Work order :: Below is a set of records. Repeat all of them exactly.
--
{"formula": "Ba2Se3S", "sg": "P1", "case": "neutral Se vacancy (site 3 of 3), 36-atom cell", "xc": "DFT (r2SCAN)", "average nearest-neighbor outward relaxation at the defect site [Å]": -0.229, "maximum host-atom displacement [Å]": 0.234}
{"formula": "Sr-Pd-Zn-In compound Sr2Pd4Zn3In", "sg": "P-4m2, No. 115", "case": "neutral V_Sr defect, simulation box of 30 atoms", "xc": "DFT (r2SCAN)", "average nearest-neighbor outward relaxation at the defect site [Å]": -0.022, "maximum host-atom displacement [Å]": 0.112}
{"formula": "CaYIr4", "sg": "F-43m", "case": "neutral Ir-on-Y antisite, 24-atom cell", "xc": "DFT (r2SCAN)", "average nearest-neighbor outward relaxation at the defect site [Å]": -0.090, "maximum host-atom displacement [Å]": 0.180}
{"formula": "ordered Sn0.25Ge0.75", "sg": "Pmm2, No. 25", "case": "neutral V_Ge defect (next to 2 Ge and 2 Sn), simulation box of 32 atoms", "xc": "DFT (r2SCAN)", "average nearest-neighbor outward relaxation at the defect site [Å]": -0.426, "maximum host-atom displacement [Å]": 0.522}
{"formula": "ordered FeGa0.5Al0.5", "sg": "Fm-3m, No. 225", "case": "neutral V_Ga defect, simulation box of 32 atoms", "xc": "DFT (PBEsol)", "average nearest-neighbor outward relaxation at the defect site [Å]": -0.221, "maximum host-atom displacement [Å]": 0.221}
{"formula": "Ca-Y-Pt-Sn compound CaYPt4Sn2", "sg": "P-6m2, No. 187", "case": "neutral V_Pt defect (next to 1 Ca, 4 Pt, 3 Sn and 3 Y), simulation box of 32 atoms", "xc": "DFT (r2SCAN)", "average nearest-neighbor outward relaxation at the defect site [Å]": -0.013, "maximum host-atom displacement [Å]": 0.102}
{"formula": "Cd5S4Se", "sg": "Cm", "case": "neutral Se-on-S antisite (site 2 of 4), 30-atom cell", "xc": "DFT (r2SCAN)", "average nearest-neighbor outward relaxation at the defect site [Å]": 0.083, "maximum host-atom displacement [Å]": 0.087}
{"formula": "Nb-Co-Al compound NbCoAl5", "sg": "P4/mmm, No. 123", "case": "neutral Nb_Co defect, simulation box of 28 atoms", "xc": "DFT (r2SCAN)", "average nearest-neighbor outward relaxation at the defect site [Å]": 0.105, "maximum host-atom displacement [Å]": 0.106}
--
Your solution ::
{"formula": "Ba2Se3S", "sg": "P1", "case": "neutral Se vacancy (site 3 of 3), 36-atom cell", "xc": "DFT (r2SCAN)", "average nearest-neighbor outward relaxation at the defect site [Å]": -0.229, "maximum host-atom displacement [Å]": 0.234}
{"formula": "Sr-Pd-Zn-In compound Sr2Pd4Zn3In", "sg": "P-4m2, No. 115", "case": "neutral V_Sr defect, simulation box of 30 atoms", "xc": "DFT (r2SCAN)", "average nearest-neighbor outward relaxation at the defect site [Å]": -0.022, "maximum host-atom displacement [Å]": 0.112}
{"formula": "CaYIr4", "sg": "F-43m", "case": "neutral Ir-on-Y antisite, 24-atom cell", "xc": "DFT (r2SCAN)", "average nearest-neighbor outward relaxation at the defect site [Å]": -0.090, "maximum host-atom displacement [Å]": 0.180}
{"formula": "ordered Sn0.25Ge0.75", "sg": "Pmm2, No. 25", "case": "neutral V_Ge defect (next to 2 Ge and 2 Sn), simulation box of 32 atoms", "xc": "DFT (r2SCAN)", "average nearest-neighbor outward relaxation at the defect site [Å]": -0.426, "maximum host-atom displacement [Å]": 0.522}
{"formula": "ordered FeGa0.5Al0.5", "sg": "Fm-3m, No. 225", "case": "neutral V_Ga defect, simulation box of 32 atoms", "xc": "DFT (PBEsol)", "average nearest-neighbor outward relaxation at the defect site [Å]": -0.221, "maximum host-atom displacement [Å]": 0.221}
{"formula": "Ca-Y-Pt-Sn compound CaYPt4Sn2", "sg": "P-6m2, No. 187", "case": "neutral V_Pt defect (next to 1 Ca, 4 Pt, 3 Sn and 3 Y), simulation box of 32 atoms", "xc": "DFT (r2SCAN)", "average nearest-neighbor outward relaxation at the defect site [Å]": -0.013, "maximum host-atom displacement [Å]": 0.102}
{"formula": "Cd5S4Se", "sg": "Cm", "case": "neutral Se-on-S antisite (site 2 of 4), 30-atom cell", "xc": "DFT (r2SCAN)", "average nearest-neighbor outward relaxation at the defect site [Å]": 0.083, "maximum host-atom displacement [Å]": 0.087}
{"formula": "Nb-Co-Al compound NbCoAl5", "sg": "P4/mmm, No. 123", "case": "neutral Nb_Co defect, simulation box of 28 atoms", "xc": "DFT (r2SCAN)", "average nearest-neighbor outward relaxation at the defect site [Å]": 0.105, "maximum host-atom displacement [Å]": 0.106}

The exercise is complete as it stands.